• AIM OF THE EXERCISE: Within the material below, count each line holding the string "degree" and return the total alone.
▬▬▬▬▬▬
DFT results

| Compound | Symmetry | Case | Theory | Result |
|---|---|---|---|---|
| Au2Cu2Sn | I4mm, #107 | platinum dopant on a gold site (PtAu) (10-fold site), 1/10 substitution | r2SCAN | density of states within about 0.4 eV of the Fermi energy 0.310 states/eV per atom |
| FeNi8Pd6Pt | Cmmm, #65 | - | optB86b-vdW | density of states within about 0.4 eV of the Fermi energy 1.349 states/eV per atom; degree of spin polarisation around EF -49.13 %; maximum site-projected spin moment 3.035 Bohr magnetons |
| HfSi2 | C2/c | Nb substituting for Hf, 1 in 10 | HSE06 | density of states within about 0.4 eV of the Fermi energy 0.242 states/eV per atom |
| BiPd6Zn | P4/mmm, #123 | neutral zinc monovacancy (VZn), calculated in a cell of 32 atoms | vdW-DF3-opt2 | density of states within about 0.4 eV of the Fermi energy 0.744 states/eV per atom |
| BaPd5Ga2 | Immm | Cd substituting for Pd (9-fold site), 1 in 20 | PBEsol | density of states within about 0.4 eV of the Fermi energy 0.366 states/eV per atom |
| F6HgTc | C2/m, #12 | - | LDA | density of states within about 0.4 eV of the Fermi energy 0.863 states/eV per atom |
| NbRhPtPd | I-4m2 | Ir substituting for Rh, 11.1% Ir | v2-sregTM | density of states within about 0.4 eV of the Fermi energy 0.688 states/eV per atom |
| AlCuGa4O8 | F-43m, #216 | neutral oxygen monovacancy (VO) (next to 1 Cu and 3 Ga), calculated in a cell of 28 atoms | r2SCAN | density of states within about 0.4 eV of the Fermi energy 0.031 states/eV per atom |
| GaGeMn | P4/nmm, #129 | iron dopant on a manganese site (FeMn), 1/8 substitution | LDA | density of states within about 0.4 eV of the Fermi energy 0.708 states/eV per atom; degree of spin polarisation around EF -17.71 %; cell spin magnetic moment 16.8 Bohr magnetons; maximum site-projected spin moment 2.389 Bohr magnetons |
| Ga2La5Sn | I4/mcm, #140 | - | HISS | density of states within about 0.4 eV of the Fermi energy 0.708 states/eV per atom |
| Al4Pt3Rh | R3, #146 | lead dopant on an aluminum site (PbAl) (next to 6 Al, 5 Pt and 2 Rh), 1/16 substitution | HISS | density of states within about 0.4 eV of the Fermi energy 0.327 states/eV per atom |
| CaGa4Ti2 | I4/mmm, #139 | neutral titanium monovacancy (VTi), calculated in a cell of 28 atoms | HISS | density of states within about 0.4 eV of the Fermi energy 0.468 states/eV per atom |
| Pt3RuSi4Zr2 | P-4m2, #115 | neutral platinum monovacancy (VPt) (5-fold site), calculated in a cell of 30 atoms | SOGGA11 | density of states within about 0.4 eV of the Fermi energy 0.340 states/eV per atom |
| ordered Ta0.75Nb0.25Ru | P4/mmm, #123 | platinum dopant on a ruthenium site (PtRu) (site 4 of 4), Pt doping level: 12.5% | PBEsol | density of states within about 0.4 eV of the Fermi energy 0.866 states/eV per atom |
| HfTiN | P3m1 | neutral Ti interstitial, 27-atom cell | PBEsol | density of states within about 0.4 eV of the Fermi energy 0.573 states/eV per atom |
| La6Al2O | Fm-3m | - | HSE06 | density of states within about 0.4 eV of the Fermi energy 0.723 states/eV per atom |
▬▬▬▬▬▬
• OUTPUT OF THE TASK: 2